### TASK GOAL
Set down the data below once more, precisely as it reads.

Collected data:

DFT results

r2SCAN+D4 gives thiourea (CH4N2S) (Pnma, No. 62) (at 4 GPa) an electron band mass of 1.24 mₑ.
r2SCAN+SOC gives tetragonal NaAu3ZrTe4 (P-42m, No. 111) (-2.4% biaxial strain in the (100) plane) (remark: doubtful) an electron band mass of 0.57 mₑ.
DFT-r2SCAN gives Nb2MoO8 (Cmm2) an electron band mass of 1.53 mₑ.
DFT-HSE06 predicts that YTaN2O (P4mm) has an electron band mass of 0.30 mₑ.
DFT-PBEsol gives orthorhombic TiSTe (I2_12_12_1, No. 24) (remark: doubtful: the gap is so narrow that the bands may be inverted) an electron band mass of 1.30 mₑ.
PBEsol+D3(BJ) predicts that tetragonal LiHg2TlS4 (I-42m, No. 121) has an electron band mass of 0.11 mₑ.
rev-vdW-DF2 predicts that trigonal TiSnPtS6 (P3m1, No. 156) (on the lattice of ZrSnPtS6) (remark: doubtful: the gap is so narrow that the bands may be inverted) has an electron band mass of 0.99 mₑ.
TASK predicts that tetragonal SrGeTe2 (P4/mmm, No. 123) has an electron band mass of 0.10 mₑ.
DFT-HSE06 predicts that cubic SnHg3S4 (P-43m, No. 215) (+2% biaxial strain in the (001) plane, other dimensions held) (remark: doubtful) has an electron band mass of 0.64 mₑ.
DFT-PBEsol gives monoclinic Li2GeTe3 (Cc, No. 9) an electron band mass of 0.53 mₑ.
HSE06+D3 predicts that orthorhombic TeO2 (Ima2, No. 46) has an electron band mass of 0.53 mₑ.
HSE12 predicts that orthorhombic Be3ZnTe3S (Imm2, No. 44) (Cm order with 42% unlike pairs) has an electron band mass of 0.33 mₑ.
DFT-PBEsol predicts that monoclinic PbCd3S4 (Cm, No. 8) has an electron band mass of 0.50 mₑ.
rev-vdW-DF2 predicts that monoclinic BiAs7S12 (Pm, No. 6) has an electron band mass of 0.37 mₑ.
OFR2 gives monoclinic Ba2Ag2Te2Se (C2/m, No. 12) an electron band mass of 0.51 mₑ.
DFT-r2SCAN predicts that rhombohedral PbMgSSe (R3m, No. 160) (R3m order with 25% unlike pairs) has an electron band mass of 0.60 mₑ.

### TASK ANSWER
DFT results

r2SCAN+D4 gives thiourea (CH4N2S) (Pnma, No. 62) (at 4 GPa) an electron band mass of 1.24 mₑ.
r2SCAN+SOC gives tetragonal NaAu3ZrTe4 (P-42m, No. 111) (-2.4% biaxial strain in the (100) plane) (remark: doubtful) an electron band mass of 0.57 mₑ.
DFT-r2SCAN gives Nb2MoO8 (Cmm2) an electron band mass of 1.53 mₑ.
DFT-HSE06 predicts that YTaN2O (P4mm) has an electron band mass of 0.30 mₑ.
DFT-PBEsol gives orthorhombic TiSTe (I2_12_12_1, No. 24) (remark: doubtful: the gap is so narrow that the bands may be inverted) an electron band mass of 1.30 mₑ.
PBEsol+D3(BJ) predicts that tetragonal LiHg2TlS4 (I-42m, No. 121) has an electron band mass of 0.11 mₑ.
rev-vdW-DF2 predicts that trigonal TiSnPtS6 (P3m1, No. 156) (on the lattice of ZrSnPtS6) (remark: doubtful: the gap is so narrow that the bands may be inverted) has an electron band mass of 0.99 mₑ.
TASK predicts that tetragonal SrGeTe2 (P4/mmm, No. 123) has an electron band mass of 0.10 mₑ.
DFT-HSE06 predicts that cubic SnHg3S4 (P-43m, No. 215) (+2% biaxial strain in the (001) plane, other dimensions held) (remark: doubtful) has an electron band mass of 0.64 mₑ.
DFT-PBEsol gives monoclinic Li2GeTe3 (Cc, No. 9) an electron band mass of 0.53 mₑ.
HSE06+D3 predicts that orthorhombic TeO2 (Ima2, No. 46) has an electron band mass of 0.53 mₑ.
HSE12 predicts that orthorhombic Be3ZnTe3S (Imm2, No. 44) (Cm order with 42% unlike pairs) has an electron band mass of 0.33 mₑ.
DFT-PBEsol predicts that monoclinic PbCd3S4 (Cm, No. 8) has an electron band mass of 0.50 mₑ.
rev-vdW-DF2 predicts that monoclinic BiAs7S12 (Pm, No. 6) has an electron band mass of 0.37 mₑ.
OFR2 gives monoclinic Ba2Ag2Te2Se (C2/m, No. 12) an electron band mass of 0.51 mₑ.
DFT-r2SCAN predicts that rhombohedral PbMgSSe (R3m, No. 160) (R3m order with 25% unlike pairs) has an electron band mass of 0.60 mₑ.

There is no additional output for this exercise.